## THE PROBLEM
Please take the entries below from the first line through the line containing "Si 2.13 4.006 15.461" and repeat them exactly, leaving out everything after.

## EXERCISE DATA
Si 0.669 2.178 11.009
Si 2.088 8.98 11.037
Ti 2.599 6.392 11.064
Ti 4.386 4.089 11.863
Ti 6.199 1.799 12.574
Si 0.629 5.976 12.66
Si 3.606 8.223 12.704
Ti -1.908 6.62 12.917
Ti 1.424 0.59 12.957
Ti 1.664 3.573 12.997
Si 3.637 1.97 13.211
Si -0.874 4.217 13.254
Ti 1.044 8.394 13.34
Ti 2.856 6.105 14.052
Si 5.155 1.214 14.878
Ti 4.644 3.801 14.85
Si -0.913 8.016 14.905
Ti -0.119 2.632 15.225
Ti 4.043 8.664 15.203
Ti 0.138 5.618 15.262
Si 2.13 4.006 15.461
Si 5.058 6.237 15.466
Ti 2.605 1.435 15.625
Ti 1.273 8.191 16.395
Ti 3.046 5.932 16.974
Ti 5.602 1.773 17.234
Si 0.632 1.054 17.361
Si 3.586 3.345 17.415
Ti -1.595 4.667 17.358
Ti -1.486 7.648 17.386
Ti 0.981 3.579 17.665
Si 0.552 6.116 17.849
Si 3.416 8.342 17.831
Ti 3.089 0.889 18.25

A (211) slab with Ti beyond the crystal's formula (42 Si and 64 Ti atoms), relaxed in r2SCAN:
106
Lattice="9.5286 0 0 -4.6682 14.1639 0 0 0 27.3854" pbc="T T F"
Ti 0.22 3.216 7.647
Ti 2.639 10.268 7.715
Ti 7.442 2.452 8.354
Si 0.463 9.557 8.62
Si 2 1.814 8.787
Si 0.823 5.387 8.814
Si 4.422 8.849 8.759
Si 3.228 12.425 8.785
Ti 4.489 1.433 8.978
Ti -2.588 8.534 8.95
Ti 9.296 0.55 9.187
Ti 2.191 7.634 9.247
Si 5.473 3.829 9.288
Ti 7.769 5.063 9.305
Ti 5.048 6.405 9.337
Si -1.624 10.911 9.3
Ti 0.63 12.141 9.327
Ti -1.995 13.472 9.346
Si 6.673 0.216 9.356
Si -0.417 7.315 9.435
Ti 2.884 4.119 9.688
Ti 5.292 11.167 9.66
Ti 0.194 3.206 10.328
Ti 2.614 10.266 10.35
Ti 6.958 2.232 11.036
Si -3.875 13.226 11.122
Si 4.386 2.638 11.199
Si 3.217 6.155 11.153
Ti -0.161 9.299 11.15
Si -2.717 9.718 11.198
Ti 4.939 0.048 11.413
Ti 2.23 1.274 11.402
Ti -2.162 7.139 11.406
Ti 4.654 8.364 11.393
Ti 3.041 13.026 11.433
Ti 0.61 5.96 11.48
Si 9.142 1.06 11.725
Si 7.998 4.589 11.748
Ti 5.376 4.956 11.803
Si 2.035 8.143 11.763
Si 0.895 11.665 11.761
Ti -1.716 12.027 11.818
Ti 2.627 4.01 12.585
Ti 5.066 11.092 12.575
Ti -0.12 3.041 13.311
Ti 2.309 10.123 13.31
Si 6.791 3.405 13.424
Si 5.644 6.948 13.397
Si -1.458 14.025 13.404
Si -0.306 10.494 13.466
Ti 7.386 0.863 13.671
Ti 4.631 2.061 13.659
Ti 3.044 6.749 13.727
Ti 0.289 7.948 13.714
Ti -2.459 9.145 13.671
Ti -4.063 13.83 13.715
Si 3.313 12.48 13.919
Si 2.031 1.862 13.989
Si 0.884 5.406 13.961
Si 4.465 8.949 13.982
Ti -1.734 5.77 14.074
Ti 0.698 12.852 14.076
Ti 5.048 4.801 14.8
Ti -2.059 11.883 14.81
Si 5.64 0.668 15.622
Ti 2.299 3.854 15.582
Si -0.323 4.222 15.637
Ti 4.723 10.947 15.568
Si 2.112 11.309 15.625
Si -1.467 7.75 15.66
Ti 7.065 2.851 15.906
Ti 3.021 0.447 15.992
Ti 0.308 1.671 15.979
Ti 5.445 7.537 15.983
Ti 2.736 8.762 15.972
Ti -0.034 9.949 15.952
Si 4.458 2.656 16.232
Si 3.289 6.173 16.186
Si -3.804 13.256 16.187
Ti 3.168 13.676 16.235
Ti 0.717 6.579 16.349
Si -2.646 9.748 16.263
Ti 0.393 12.709 17.035
Ti 7.481 5.604 17.057
Ti 4.791 4.692 17.697
Ti -2.285 11.807 17.725
Si 8.092 1.495 17.951
Ti 2.627 2.406 18.048
Si 1.002 8.595 18.029
Ti 5.002 9.503 18.039
Ti 5.484 1.177 18.138
Ti -0.094 3.748 18.08
Si 2.202 4.981 18.098
Ti 2.377 10.833 18.058
Si 4.631 12.063 18.085
Ti -1.621 8.261 18.199
Ti 0.735 0.276 18.435
Ti 3.186 7.377 18.407
Si 6.852 3.424 18.572
Si 5.675 6.997 18.598
Si -0.221 10.55 18.601
Si -1.416 14.125 18.626
Si 2.544 13.418 18.765
Ti 0.233 6.359 19.031
Ti 7.455 5.594 19.738
Ti 0.368 12.707 19.671

A (211) slab with Ti beyond the crystal's formula (38 Si and 58 Ti atoms), relaxed in r2SCAN:
96
Lattice="9.5286 0 0 -4.6682 14.1639 0 0 0 24.4442" pbc="T T F"
Si 6.57 0.228 7.341
Si -0.487 7.282 7.361
Si -1.723 10.782 7.391
Ti 2.06 6.905 7.508
Ti 4.449 13.995 7.53
Si 0.578 2.225 7.842
Ti 6.866 5.957 7.816
Si 2.993 9.318 7.816
Ti -0.235 12.972 7.818
Ti 2.74 3.604 7.915
Ti 0.155 4.783 7.855
Si 4.273 5.641 7.942
Ti 5.183 10.674 7.881
Ti 2.566 11.888 7.852
Si -2.843 12.781 7.961
Ti 0.414 9.628 8.226
Ti 7.541 2.487 8.264
Ti 4.943 1.581 8.934
Ti -2.179 8.698 8.854
Ti 2.109 0.646 9.509
Ti 4.52 7.729 9.471
Si 9.06 1.045 9.746
Si 7.885 4.554 9.694
Si 1.94 8.137 9.715
Si 0.796 11.631 9.731
Ti -0.213 6.768 9.942
Ti 2.22 13.865 9.944
Ti 5.29 4.345 9.981
Ti 2.511 5.544 9.962
Ti -1.814 11.43 10.034
Ti 4.944 12.627 9.965
Si 3.159 2.97 10.25
Si 5.578 10.057 10.241
Ti 0.532 3.358 10.336
Si 6.697 6.576 10.258
Ti 2.96 10.441 10.333
Si -0.402 13.64 10.278
Ti 7.285 2.411 11.118
Ti 0.195 9.494 11.139
Ti 4.553 1.45 11.851
Si 1.94 1.793 11.941
Si 0.774 5.345 11.924
Ti -2.548 8.538 11.852
Si 4.365 8.875 11.913
Si 3.213 12.429 11.926
Ti 9.32 0.449 12.19
Ti 4.953 6.343 12.203
Ti 2.212 7.533 12.157
Ti -2.139 13.428 12.241
Ti 7.691 5.158 12.254
Ti 0.602 12.238 12.287
Si 6.709 0.262 12.52
Si 5.542 3.814 12.503
Si -0.398 7.342 12.518
Si -1.55 10.896 12.531
Ti 2.93 4.157 12.593
Ti 5.363 11.233 12.592
Ti 0.197 3.196 13.326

## RESPONSE BOX
Si 0.669 2.178 11.009
Si 2.088 8.98 11.037
Ti 2.599 6.392 11.064
Ti 4.386 4.089 11.863
Ti 6.199 1.799 12.574
Si 0.629 5.976 12.66
Si 3.606 8.223 12.704
Ti -1.908 6.62 12.917
Ti 1.424 0.59 12.957
Ti 1.664 3.573 12.997
Si 3.637 1.97 13.211
Si -0.874 4.217 13.254
Ti 1.044 8.394 13.34
Ti 2.856 6.105 14.052
Si 5.155 1.214 14.878
Ti 4.644 3.801 14.85
Si -0.913 8.016 14.905
Ti -0.119 2.632 15.225
Ti 4.043 8.664 15.203
Ti 0.138 5.618 15.262
Si 2.13 4.006 15.461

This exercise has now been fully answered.